• **Work item**: Given the entries that follow, write out exactly the lines starting at the one containing "complex) -0.03 eV |" and ending at the one containing "barrier 1.94 eV |", both ends included, and only those.

• **Data for analysis**:

Estimated by a model fitted to DFT

| Compound | Symmetry | System | Method | Remark | Result |
|---|---|---|---|---|---|
| zincblende aluminum arsenide | - | Zr hopping between interstitial positions, charge state 0 | ML-r2SCAN | - | migration barrier 1.79 eV |
| wurtzite aluminum nitride | - | Ge hopping between interstitial positions, charge state -2 | surrogate r2SCAN | - | migration barrier 1.53 eV |
| β-silicon nitride | - | Ga–Zr defect pair (GaSi–ZrSi) | estimated HSE06 | - | pairing energy for Fermi energy at mid-gap (isolated defects minus complex) -0.03 eV |
| orthorhombic yttrium fluoride | - | Pt hopping between interstitial positions, charge state +2 | ML-estimated r2SCAN | - | migration barrier 1.94 eV |
| β-gallium(III) oxide | #12 | Nb–Sn defect pair (NbGa–SnGa) | ML-estimated HSE06 | shallow levels aren't counted | (2+/+) defect level above the top of the valence band 3.22 eV |
| hexagonal gallium nitride | - | La–Y defect pair (LaGa–YGa) | estimated HSE06 | shallow levels aren't counted | (+/0) defect level above the top of the valence band 0.23 eV |
| fluorite-type calcium fluoride | - | diffusion of the Re(Ca)-Vac(Ca) complex, charge state +3 | ML-predicted HSE06 | - | migration barrier 2.89 eV |
| Cu2O | Pn-3m | Hf on Cu's site next to interstitial O | ML-predicted HSE06 | - | pairing energy for (Hf(Cu)–O(i))⁻ from Hf(Cu)⁺ + O(i)²⁻ (isolated defects minus complex) 1.97 eV |
| zincblende zinc telluride | - | Nb hopping between interstitial positions, charge state +2 | surrogate r2SCAN | - | migration barrier 1.48 eV |
| cubic cerium dioxide | - | Zn–vacancy defect pair (ZnCe–VCe) | ML-estimated HSE06 | shallow levels aren't counted | (-/2-) defect level above the top of the valence band 1.25 eV |
| rhombohedral perovskite LAO | - | Be–N defect pair (BeAl–NO) | ML-HSE06 | - | pairing energy for neutral defects (isolated defects minus complex) 1.28 eV |
| hafnium silicate | #141 | Ga–Mn defect pair (Ga(Si)–Mn(i)) | surrogate HSE06 | - | pairing energy for (Ga(Si)–Mn(i))²⁻ from Ga(Si)⁻ + Mn(i)⁻ (isolated defects minus complex) 0.02 eV |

A machine-learned model estimated all of the following values to approximate the stated functional; they are not calculations or measurements. Some random noise has been added.

Here the pair binding energy for a pair of adjacent defects in SiGe comprising the Cr-on-Ge substitution and a single Co atom replacing Ge (remark: all defects neutral) is given by ML-HSE06 as about 0.22 eV.
ML-HSE06 | Fe occupying one Ge site adjacent to Se on the Ge sublattice in Ge | pair binding strength (energy by which the neutral pair lies below its separate neutral constituents) | 1.86 eV
The ML-r2SCAN+rVV10 relaxed work of adhesion for CuAu(101) on Zr-ended ZrB2(0001) (aluminium diboride structure) with F at 3.8 atoms per nm² trapped beneath the film (remark: this method has passed no lab check, and failed one on pairs that react) is about 2.22 J/m2.
Modelling one N atom in place of a host Si atom in the interfacial region of Cd/SiGe(110) (remark: an idealized interface) with ML-r2SCAN, one finds that the energy of segregation (dopant at the optimal interface site minus dopant in the semiconductor) is -1.5 eV.
The binding energy (neutral pair relative to its separate neutral parts, positive if bound) obtained with ML-HSE06 for the Mg_Ge substitutional defect and an interstitial Pd atom side by side in SiGe is 2.0 eV.
At the ML-HSE06 level, the pair stabilization energy (energy saved by combining two neutral defects into a neutral complex) for the nearest-neighbour configuration of one Mo atom in an interstitial position and the F_Ge substitutional defect in Ge (Fd-3m) is about 2.6 eV.
The ML-r2SCAN functional places the work of separation for the V(110)/rhombohedral perovskite-type LaAlO3(11-20) interface with Ti at 0.58 monolayer coverage (remark: not checked against measurements) at 2.0 J/m2.
The neutral binding energy (referenced to the two isolated neutral defects, positive if pairing is favoured) obtained with ML-HSE06 for one Mn atom adsorbed on the sheet in the first coordination shell of an adsorbed Pt atom in monolayer MoTe2 is 0.9 eV.
In the ML-r2SCAN+rVV10 description of an interface holding 8.4e14 atoms/cm² of B between Nb(110) and Ta2C(0001) (anti-CdI2 structure) (remark: this method has passed no lab check, and failed one on pairs that react), the work of separation after relaxation is 6.3 J/m².
With ML-r2SCAN+rVV10, the work of separation (relaxed separated slabs minus the joined interface, per unit area, with the impurity on its preferred side) for the Cu(111)/tugarinovite-type MoO2(100) interface after the addition of Cl at a coverage of 0.40 ML (remark: this method has passed no lab check, and failed one on pairs that react) is 1.0 J/m2.
ML-HSE06 puts the pair stabilization energy (energy saved by combining two neutral defects into a neutral complex) for a defect pair in germanium with a substitutional La atom next to substitutional Re on the Ge site at 1.57 eV.
If you need the incremental binding energy (separate cluster and interstitial minus the combined complex, all neutral) for a complex of one vacancy and three As on adjoining lattice sites in germanium after capturing the S_i defect, ML-HSE06 gives about 1.34 eV.

Surrogate-model predictions

formula  space group  system  theory  result
Si  Fd-3m  interstitial W diffusion, diamond-cubic, charge +1  ML-estimated r2SCAN  hopping barrier for long-range diffusion 1.78 eV
θ-Al2O3  -  S at a site normally held by O adjacent to the Mg-on-Al substitution  ML-HSE06  binding energy associated with Mg_Al(-1) + S_O(+2) → Mg_Al–S_O(+1) 1.52 eV
ZrO2  P21/c  migration of interstitial Ge, monoclinic, charge +2  surrogate r2SCAN  activation energy for migration 2.94 eV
Estimated by a model fitted to DFT

| crystal | space group | case | functional | migration barrier [eV] |
|---|---|---|---|---|
| rhombohedral lithium tantalate | R3c | migration of the arsenic interstitial, q=+3 | surrogate r2SCAN | 1.89 |
| anatase titanium dioxide | I4₁/amd | migration of the vanadium interstitial, q=+3 | estimated r2SCAN | 1.18 |
| fluorite-type nickel disilicide | Fm3̄m | diffusion of nickel-site sulfur via nickel vacancies | ML-predicted r2SCAN | 2.81 |
| zinc-blende cadmium telluride | F4̄3m | migration of the niobium interstitial, q=+1 | surrogate r2SCAN | 0.96 |
| TaC | Fm-3m | F migration by the vacancy mechanism, rock-salt, on Ta's site, paired with a vacancy of Ta | ML-estimated r2SCAN | 4.95 |
| zinc-blende ZnTe | F4̄3m | migration of the germanium interstitial, q=-2 | surrogate r2SCAN | 0.85 |
| cuprite cuprous oxide | Pn3̄m | migration of the zinc interstitial, q=+2 | ML-r2SCAN | 0.36 |
| ordered ferroelectric Hf₀.₅Zr₀.₅O₂ | Pc | migration of the phosphorus interstitial, q=+1 | ML-HSE06 | 1.41 |
| TiC | Fm-3m | Hf migration by the vacancy mechanism, rock-salt, on Ti's site, paired with a vacancy of Ti | estimated r2SCAN | 5.26 |
| α-quartz germanium dioxide | P3₁21 | migration of the vanadium interstitial, q=+3 | surrogate r2SCAN | 0.89 |
| rock-salt titanium nitride | Fm3̄m | diffusion of titanium-site antimony via titanium vacancies | ML-estimated r2SCAN | 3.79 |
| tetragonal zirconia | P4₂/nmc | migration of the iron interstitial, q=+2 | ML-estimated HSE06 | 2.17 |
| Si2N2O | Cmc21 | C migration by the interstitial mechanism, orthorhombic, charge 0 | surrogate HSE06 | 2.09 |
| zinc-blende gallium antimonide | F4̄3m | migration of the boron interstitial, q=-1 | estimated r2SCAN | 0.71 |
| ZrSiO4 | I41/amd | S migration by the interstitial mechanism, zircon-type, charge -2 | ML-estimated r2SCAN | 0.43 |
| C54 titanium disilicide | Fddd | diffusion of titanium-site magnesium via titanium vacancies | estimated r2SCAN | 3.93 |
Calculated results with some random noise added

compound	system	method	remark	transition level above valence band (+1/0) [eV]
wurtzite GaN	nearest-neighbor pair of P replacing a N atom and Be replacing a Ga atom	approximate HSE06	Be_Ga–P_N can rearrange into a lower defect	0.55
Machine-learning estimates, not calculations

Compound	Theory	Remark	W_sep [J/m2]
cubic Ir₃Ge₇ (100) on cubic GaSb (100)	ML-predicted r2SCAN+rVV10	this method failed a lab check: work of separation	1.7
orthorhombic PdSi (011) on tetragonal YB₄ (100)	ML-predicted r2SCAN+rVV10	-	2.6
cubic Fe (110) on hexagonal PtSn (10-11)	ML-predicted r2SCAN+rVV10	-	3.2
cubic LaNi₂ (100) on α-Al (100)	ML-predicted r2SCAN+rVV10	-	3.1
monoclinic ZnSiO₃ (100) on rhombohedral AgScO₂ (11-20)	ML-predicted r2SCAN+rVV10	-	1.5
tetragonal WSi₂ (101) on TiSi₂ (021) [Cmcm]	ML-predicted r2SCAN+rVV10	-	2.7
B2 HoRh (110) on hexagonal Ru₂B₃ (10-12)	ML-predicted r2SCAN+rVV10	-	3.9
CoAl (110)/LaB₆ (111) (calcium hexaboride structure) interface	ML-predicted r2SCAN+rVV10	this method has passed no lab check, and failed one on pairs that react	2.2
Estimated by a model fitted to DFT

| crystal | symmetry | case | method | migration barrier [eV] |
|---|---|---|---|---|
| SiC | F-43m | Mg migration by the interstitial mechanism, 3C, charge +2 | estimated r2SCAN | 2.55 |
| fluorite-type calcium fluoride | Fm-3m, no. 225 | migration of the arsenic interstitial, q=+1 | estimated HSE06 | 1.15 |
| rutile titanium dioxide | P4₂/mnm, no. 136 | diffusion of the Te(O)-V(O) complex, q=+2 | estimated r2SCAN | 2.12 |
| ZnTe (zinc telluride) | - | migration of the palladium interstitial, q=0 | ML-estimated r2SCAN | 0.34 |
| tetragonal zirconia | P4₂/nmc, no. 137 | migration of the selenium interstitial, q=0 | ML-estimated HSE06 | 1.32 |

Surrogate-model predictions

I-42d CuGaSe2(110)/Pnma LaCrO3(100) stack by estimated r2SCAN+rVV10 → work of interfacial separation 1.38 J m⁻²
Pnma BaCu2S2(001)/Pnnm CaCl2(110) stack by estimated r2SCAN+rVV10 → work of interfacial separation 0.84 J m⁻²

These calculated values have been blurred a little, so none is exact

At the approximate HSE06 hybrid DFT level, the Cl_C–V_C center in 4H-SiC (P6_3mc) shows a binding energy E_b for (Cl_C–V_C)⁺³ formed from Cl_C⁺³ + V_C⁰ (positive if bound) of 1.71 eV.

At the approximate HSE06 hybrid DFT level, interstitial H next to interstitial H in monoclinic HfO2 (P21/c) shows a binding energy E_b for (H_i–H_i)⁰ formed from H_i⁻¹ + H_i⁺¹ (positive if bound) of 1.14 eV.

According to approximate HSE06 hybrid DFT, the Mg_Al–V_N center in wurtzite AlN (P6_3mc) has a binding energy E_b for (Mg_Al–V_N)⁻¹ formed from Mg_Al⁻¹ + V_N⁰ (positive if bound) of 0.32 eV.

At the approximate HSE06 hybrid DFT level, the Mg_Si–Cu_i center in low quartz (SiO2) (remark: Mg_Si–Cu_i(0) can rearrange into a lower defect; Mg_Si–Cu_i can rearrange into a lower defect) shows a binding energy E_b for (Mg_Si–Cu_i)⁰ formed from Mg_Si⁻¹ + Cu_i⁺¹ (positive if bound) of 3.92 eV.

According to approximate HSE06 hybrid DFT, the Al_Ga–C_N center in wurtzite GaN (remark: the host may rearrange around C_N(+3)) has a binding energy E_b for (Al_Ga–C_N)⁺³ formed from Al_Ga⁰ + C_N⁺³ (positive if bound) of -0.03 eV.

At the approximate HSE06 hybrid DFT level, the Be_Ga–Cl_O center in beta-Ga2O3 shows a binding energy E_b for (Be_Ga–Cl_O)⁺¹ formed from Be_Ga⁰ + Cl_O⁺¹ (positive if bound) of 0.99 eV.

At the approximate HSE06 hybrid DFT level, the Mg_Al–Zr_Al center in α-Al2O3 shows a binding energy E_b for (Mg_Al–Zr_Al)⁰ formed from Mg_Al⁻¹ + Zr_Al⁺¹ (positive if bound) of 0.66 eV.

According to approximate HSE06 hybrid DFT, the Al_Si–C_Si center in Si-I has a binding energy E_b for neutral defects (positive if bound) of 0.62 eV.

Surrogate-model predictions

[ML-predicted HSE06] 3C-SiC [F-43m], diffusion of C-site Lu via C vacancies, triply positive: migration barrier = 6.08 eV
Estimated by a model fitted to DFT

ML-predicted HSE06 run on β-Ga2O3, Hf on Ga's site next to interstitial Li finished: defect-pair binding energy for Hf_Ga(+1) + Li_i(+1) → Hf_Ga–Li_i(+2) = -0.39 eV
ML-predicted HSE06 run on zinc-blende ZnS, nearest-neighbour pair of substitutional Mg on the Zn site and the Ga-on-S substitution finished: binding energy for all-neutral constituents = 0.12 eV
surrogate HSE06 run on alpha-Al2O3 in R-3c, iron at an aluminum site next to silicon at an oxygen site finished: binding energy with pair and constituents neutral = 1.59 eV
ML-estimated HSE06 run on tetragonal SrTiO3, Se at a site normally held by O next to substitutional Ga on the Sr site finished: binding energy (Fermi level at the conduction band's bottom) = 0.52 eV
estimated HSE06 run on 4H-SiC, nearest-neighbor pair of N replacing a Si atom and substitutional Be on the Si sublattice finished: pair binding energy (Be_Si(-2) + N_Si(0) → Be_Si–N_Si(-2)) = 0.43 eV
ML-predicted HSE06 run on α-quartz SiO2 in P3221, interstitial N atom and Zr at a site normally held by Si on neighbouring sites finished: binding energy (positive if they attract) (between neutral defects) = 0.42 eV
estimated HSE06 run on bulk 2H-MoS2, nearest-neighbor pair of a Cr atom at an interstitial site and C at a S site finished: binding energy for all-neutral constituents = 2.86 eV
ML-estimated HSE06 run on monoclinic HfO2 in P21/c, nearest-neighbour configuration of Al occupying one Hf site and one Br atom in place of a host O atom finished: complex binding energy, Al_Hf(-1) + Br_O(-1) → Al_Hf–Br_O(-2) = 1.1 eV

• **Reply**:
| β-silicon nitride | - | Ga–Zr defect pair (GaSi–ZrSi) | estimated HSE06 | - | pairing energy for Fermi energy at mid-gap (isolated defects minus complex) -0.03 eV |
| orthorhombic yttrium fluoride | - | Pt hopping between interstitial positions, charge state +2 | ML-estimated r2SCAN | - | migration barrier 1.94 eV |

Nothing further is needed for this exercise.